Could you retype the entries exactly as they are?

* * *

Relaxed structures: FrCrN2

One point defect at a time was put into FrCrN2: Cr vacancy; Cr interstitial. The perfect cell has 32 atoms. Its lattice was held, and the atoms relaxed.

A neutral Cr vacancy in FrCrN2 (Fd-3m), 32-atom cell, relaxed in r2SCAN:
{"group": "P-43m", "cell": {"a": 8.219}, "sites": [["Cr", "3c", 0, 0.5, 0.5], ["Cr", "4e", 0.2557, 0.2557, 0.7443], ["Fr", "1b", 0.5, 0.5, 0.5], ["Fr", "3d", 0, 0, 0.5], ["Fr", "4e", 0.2353, 0.2353, 0.2353], ["N", "4e", 0.1447, 0.1447, 0.8553], ["N", "12i", 0.1233, 0.3788, 0.6212]]}

A neutral Cr vacancy in FrCrN2 (Fd-3m), 32-atom cell, relaxed in PBEsol:
{"group": "P-43m", "cell": {"a": 8.169}, "sites": [["Cr", "3c", 0, 0.5, 0.5], ["Cr", "4e", 0.2545, 0.2545, 0.7455], ["Fr", "1b", 0.5, 0.5, 0.5], ["Fr", "3d", 0, 0, 0.5], ["Fr", "4e", 0.2342, 0.2342, 0.2342], ["N", "4e", 0.1422, 0.1422, 0.8578], ["N", "12i", 0.1227, 0.3779, 0.6221]]}

A neutral Cr vacancy in FrCrN2 (Fd-3m), 32-atom cell, relaxed in r2SCAN+rVV10:
{"group": "P-43m", "cell": {"a": 8.192}, "sites": [["Cr", "3c", 0, 0.5, 0.5], ["Cr", "4e", 0.2548, 0.2548, 0.7452], ["Fr", "1b", 0.5, 0.5, 0.5], ["Fr", "3d", 0, 0, 0.5], ["Fr", "4e", 0.2357, 0.2357, 0.2357], ["N", "4e", 0.1434, 0.1434, 0.8566], ["N", "12i", 0.123, 0.3784, 0.6216]]}

A neutral Cr interstitial in FrCrN2 (Fd-3m), 32-atom cell, spin-polarized, relaxed in r2SCAN:
33
Lattice="-8.2192 0 0 0 0 8.2192 0 8.2192 0" pbc="T T T"
Cr -4.089 4.13 0.256
N -7.191 1.029 0.972
N -0.998 7.221 0.984
N -5.144 3.075 1.114
N -3.049 5.17 1.137
Fr -1.928 1.949 2.008
Fr -6.27 6.291 2.008
Cr -6.228 1.991 2.073
Cr -1.959 6.26 2.098
N -5.184 0.981 3.084
N -7.238 3.035 3.084
N -0.946 5.22 3.1
N -2.999 7.273 3.1
Fr -4.118 4.101 3.563
Cr -4.1 0.02 4.115
Cr -8.199 4.119 4.115
Fr -8.171 0.048 4.158
N -3.131 1.103 5.146
N -1.069 3.15 5.138
N -7.116 5.088 5.146
N -5.07 7.15 5.138
Cr -4.043 4.176 6.131
Fr -1.947 6.273 6.104
Fr -6.193 2.026 6.17
Cr -2.075 2.104 6.152
Cr -6.115 6.144 6.152
N -1.014 1.037 7.124
N -7.182 7.205 7.124
N -3.048 3.097 7.338
N -5.122 5.171 7.338
Cr -8.206 0.013 8.127
Fr -0.006 4.134 8.212
Fr -4.085 8.213 8.212

A neutral Cr interstitial in FrCrN2 (Fd-3m), 32-atom cell, spin-polarized, relaxed in PBEsol:
33
Lattice="-8.1691 0 0 0 0 8.1691 0 8.1691 0" pbc="T T T"
Cr -4.062 4.107 0.257
N -7.15 1.019 0.947
N -0.984 7.185 0.971
N -5.116 3.053 1.14
N -3.02 5.149 1.169
Fr -1.919 1.937 2.003
Fr -6.233 6.25 2.003
Cr -6.187 1.982 2.057
Cr -1.949 6.22 2.084
N -5.156 0.975 3.064
N -7.194 3.013 3.064
N -0.94 5.191 3.088
N -2.978 7.229 3.088
Fr -4.096 4.073 3.562
Cr -4.076 0.019 4.09
Fr -8.119 0.05 4.145
Cr -8.15 4.093 4.09
N -3.12 1.102 5.102
N -1.066 3.129 5.088
N -7.068 5.05 5.102
N -5.04 7.103 5.088
Fr -6.151 2.018 6.138
Cr -2.071 2.1 6.109
Cr -4.022 4.147 6.095
Cr -6.069 6.098 6.109
Fr -1.939 6.23 6.067
N -1.025 1.043 7.074
N -7.126 7.144 7.074
N -3.047 3.105 7.283
N -5.064 5.123 7.283
Cr -8.157 0.012 8.079
Fr -0.009 4.109 8.159
Fr -4.06 8.16 8.159

A neutral Cr interstitial in FrCrN2 (Fd-3m), 32-atom cell, spin-polarized, relaxed in r2SCAN+rVV10:
33
Lattice="-8.1918 0 0 0 0 8.1918 0 8.1918 0" pbc="T T T"
Cr -4.076 4.116 0.252
N -7.166 1.026 0.97
N -0.994 7.198 0.981
N -5.13 3.062 1.107
N -3.033 5.159 1.124
Fr -1.919 1.944 2
Fr -6.248 6.272 2
Cr -6.205 1.986 2.067
Cr -1.953 6.238 2.087
N -5.165 0.979 3.075
N -7.212 3.027 3.075
N -0.945 5.201 3.088
N -2.991 7.247 3.088
Fr -4.098 4.093 3.546
Fr -8.15 0.042 4.143
Cr -4.084 0.02 4.102
Cr -8.172 4.107 4.102
N -3.12 1.102 5.127
N -1.064 3.142 5.123
N -7.09 5.072 5.127
N -5.05 7.128 5.123
Fr -6.178 2.014 6.147
Cr -2.068 2.099 6.135
Cr -4.04 4.152 6.103
Cr -6.093 6.124 6.135
Fr -1.945 6.247 6.091
N -1.008 1.033 7.101
N -7.159 7.183 7.101
N -3.038 3.081 7.32
N -5.111 5.154 7.32
Cr -8.179 0.013 8.102
Fr -0.002 4.12 8.186
Fr -4.071 8.189 8.186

* * *

#### EXERCISE OUTPUT
Relaxed structures: FrCrN2

One point defect at a time was put into FrCrN2: Cr vacancy; Cr interstitial. The perfect cell has 32 atoms. Its lattice was held, and the atoms relaxed.

A neutral Cr vacancy in FrCrN2 (Fd-3m), 32-atom cell, relaxed in r2SCAN:
{"group": "P-43m", "cell": {"a": 8.219}, "sites": [["Cr", "3c", 0, 0.5, 0.5], ["Cr", "4e", 0.2557, 0.2557, 0.7443], ["Fr", "1b", 0.5, 0.5, 0.5], ["Fr", "3d", 0, 0, 0.5], ["Fr", "4e", 0.2353, 0.2353, 0.2353], ["N", "4e", 0.1447, 0.1447, 0.8553], ["N", "12i", 0.1233, 0.3788, 0.6212]]}

A neutral Cr vacancy in FrCrN2 (Fd-3m), 32-atom cell, relaxed in PBEsol:
{"group": "P-43m", "cell": {"a": 8.169}, "sites": [["Cr", "3c", 0, 0.5, 0.5], ["Cr", "4e", 0.2545, 0.2545, 0.7455], ["Fr", "1b", 0.5, 0.5, 0.5], ["Fr", "3d", 0, 0, 0.5], ["Fr", "4e", 0.2342, 0.2342, 0.2342], ["N", "4e", 0.1422, 0.1422, 0.8578], ["N", "12i", 0.1227, 0.3779, 0.6221]]}

A neutral Cr vacancy in FrCrN2 (Fd-3m), 32-atom cell, relaxed in r2SCAN+rVV10:
{"group": "P-43m", "cell": {"a": 8.192}, "sites": [["Cr", "3c", 0, 0.5, 0.5], ["Cr", "4e", 0.2548, 0.2548, 0.7452], ["Fr", "1b", 0.5, 0.5, 0.5], ["Fr", "3d", 0, 0, 0.5], ["Fr", "4e", 0.2357, 0.2357, 0.2357], ["N", "4e", 0.1434, 0.1434, 0.8566], ["N", "12i", 0.123, 0.3784, 0.6216]]}

A neutral Cr interstitial in FrCrN2 (Fd-3m), 32-atom cell, spin-polarized, relaxed in r2SCAN:
33
Lattice="-8.2192 0 0 0 0 8.2192 0 8.2192 0" pbc="T T T"
Cr -4.089 4.13 0.256
N -7.191 1.029 0.972
N -0.998 7.221 0.984
N -5.144 3.075 1.114
N -3.049 5.17 1.137
Fr -1.928 1.949 2.008
Fr -6.27 6.291 2.008
Cr -6.228 1.991 2.073
Cr -1.959 6.26 2.098
N -5.184 0.981 3.084
N -7.238 3.035 3.084
N -0.946 5.22 3.1
N -2.999 7.273 3.1
Fr -4.118 4.101 3.563
Cr -4.1 0.02 4.115
Cr -8.199 4.119 4.115
Fr -8.171 0.048 4.158
N -3.131 1.103 5.146
N -1.069 3.15 5.138
N -7.116 5.088 5.146
N -5.07 7.15 5.138
Cr -4.043 4.176 6.131
Fr -1.947 6.273 6.104
Fr -6.193 2.026 6.17
Cr -2.075 2.104 6.152
Cr -6.115 6.144 6.152
N -1.014 1.037 7.124
N -7.182 7.205 7.124
N -3.048 3.097 7.338
N -5.122 5.171 7.338
Cr -8.206 0.013 8.127
Fr -0.006 4.134 8.212
Fr -4.085 8.213 8.212

A neutral Cr interstitial in FrCrN2 (Fd-3m), 32-atom cell, spin-polarized, relaxed in PBEsol:
33
Lattice="-8.1691 0 0 0 0 8.1691 0 8.1691 0" pbc="T T T"
Cr -4.062 4.107 0.257
N -7.15 1.019 0.947
N -0.984 7.185 0.971
N -5.116 3.053 1.14
N -3.02 5.149 1.169
Fr -1.919 1.937 2.003
Fr -6.233 6.25 2.003
Cr -6.187 1.982 2.057
Cr -1.949 6.22 2.084
N -5.156 0.975 3.064
N -7.194 3.013 3.064
N -0.94 5.191 3.088
N -2.978 7.229 3.088
Fr -4.096 4.073 3.562
Cr -4.076 0.019 4.09
Fr -8.119 0.05 4.145
Cr -8.15 4.093 4.09
N -3.12 1.102 5.102
N -1.066 3.129 5.088
N -7.068 5.05 5.102
N -5.04 7.103 5.088
Fr -6.151 2.018 6.138
Cr -2.071 2.1 6.109
Cr -4.022 4.147 6.095
Cr -6.069 6.098 6.109
Fr -1.939 6.23 6.067
N -1.025 1.043 7.074
N -7.126 7.144 7.074
N -3.047 3.105 7.283
N -5.064 5.123 7.283
Cr -8.157 0.012 8.079
Fr -0.009 4.109 8.159
Fr -4.06 8.16 8.159

A neutral Cr interstitial in FrCrN2 (Fd-3m), 32-atom cell, spin-polarized, relaxed in r2SCAN+rVV10:
33
Lattice="-8.1918 0 0 0 0 8.1918 0 8.1918 0" pbc="T T T"
Cr -4.076 4.116 0.252
N -7.166 1.026 0.97
N -0.994 7.198 0.981
N -5.13 3.062 1.107
N -3.033 5.159 1.124
Fr -1.919 1.944 2
Fr -6.248 6.272 2
Cr -6.205 1.986 2.067
Cr -1.953 6.238 2.087
N -5.165 0.979 3.075
N -7.212 3.027 3.075
N -0.945 5.201 3.088
N -2.991 7.247 3.088
Fr -4.098 4.093 3.546
Fr -8.15 0.042 4.143
Cr -4.084 0.02 4.102
Cr -8.172 4.107 4.102
N -3.12 1.102 5.127
N -1.064 3.142 5.123
N -7.09 5.072 5.127
N -5.05 7.128 5.123
Fr -6.178 2.014 6.147
Cr -2.068 2.099 6.135
Cr -4.04 4.152 6.103
Cr -6.093 6.124 6.135
Fr -1.945 6.247 6.091
N -1.008 1.033 7.101
N -7.159 7.183 7.101
N -3.038 3.081 7.32
N -5.111 5.154 7.32
Cr -8.179 0.013 8.102
Fr -0.002 4.12 8.186
Fr -4.071 8.189 8.186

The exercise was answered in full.